### What needs to be done
Write out exactly the lines below that run from the one containing "Na7Sr8Mn8SnH48 & Cm" through the one containing "La23NbAl72 & P-6m2", both included, with no other lines.

### Source information
▬▬▬▬▬▬
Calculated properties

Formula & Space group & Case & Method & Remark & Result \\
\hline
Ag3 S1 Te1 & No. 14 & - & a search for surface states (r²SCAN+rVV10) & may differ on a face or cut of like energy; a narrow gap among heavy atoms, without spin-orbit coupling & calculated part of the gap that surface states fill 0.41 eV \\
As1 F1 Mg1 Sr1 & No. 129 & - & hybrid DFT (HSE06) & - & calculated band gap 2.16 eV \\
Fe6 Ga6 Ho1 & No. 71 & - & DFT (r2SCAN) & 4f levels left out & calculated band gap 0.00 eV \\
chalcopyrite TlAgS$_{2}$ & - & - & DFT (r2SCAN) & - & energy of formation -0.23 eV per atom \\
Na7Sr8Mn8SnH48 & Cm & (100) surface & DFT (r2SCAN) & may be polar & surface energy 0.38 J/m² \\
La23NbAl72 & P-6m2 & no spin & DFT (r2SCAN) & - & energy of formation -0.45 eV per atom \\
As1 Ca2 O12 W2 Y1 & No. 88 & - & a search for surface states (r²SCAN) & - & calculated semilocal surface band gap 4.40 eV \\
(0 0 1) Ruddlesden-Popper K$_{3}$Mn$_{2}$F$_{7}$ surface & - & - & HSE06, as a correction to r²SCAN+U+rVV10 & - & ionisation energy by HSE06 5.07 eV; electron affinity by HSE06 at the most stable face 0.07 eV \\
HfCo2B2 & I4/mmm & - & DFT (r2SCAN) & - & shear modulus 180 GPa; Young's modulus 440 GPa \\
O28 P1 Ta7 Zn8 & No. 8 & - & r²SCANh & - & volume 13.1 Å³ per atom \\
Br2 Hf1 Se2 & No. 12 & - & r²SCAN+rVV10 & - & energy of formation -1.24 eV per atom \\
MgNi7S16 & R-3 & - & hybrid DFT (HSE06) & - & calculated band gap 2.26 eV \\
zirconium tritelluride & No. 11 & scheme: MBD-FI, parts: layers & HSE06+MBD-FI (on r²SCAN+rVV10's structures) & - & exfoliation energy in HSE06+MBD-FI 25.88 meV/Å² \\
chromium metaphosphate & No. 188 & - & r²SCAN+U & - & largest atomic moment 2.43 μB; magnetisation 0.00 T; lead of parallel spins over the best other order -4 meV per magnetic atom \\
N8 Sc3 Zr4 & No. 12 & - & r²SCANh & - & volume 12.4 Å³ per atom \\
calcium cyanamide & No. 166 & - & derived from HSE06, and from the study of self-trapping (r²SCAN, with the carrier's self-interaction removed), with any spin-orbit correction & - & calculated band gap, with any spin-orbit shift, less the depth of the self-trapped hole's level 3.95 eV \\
▬▬▬▬▬▬
### Worked solution
Na7Sr8Mn8SnH48 & Cm & (100) surface & DFT (r2SCAN) & may be polar & surface energy 0.38 J/m² \\
La23NbAl72 & P-6m2 & no spin & DFT (r2SCAN) & - & energy of formation -0.45 eV per atom \\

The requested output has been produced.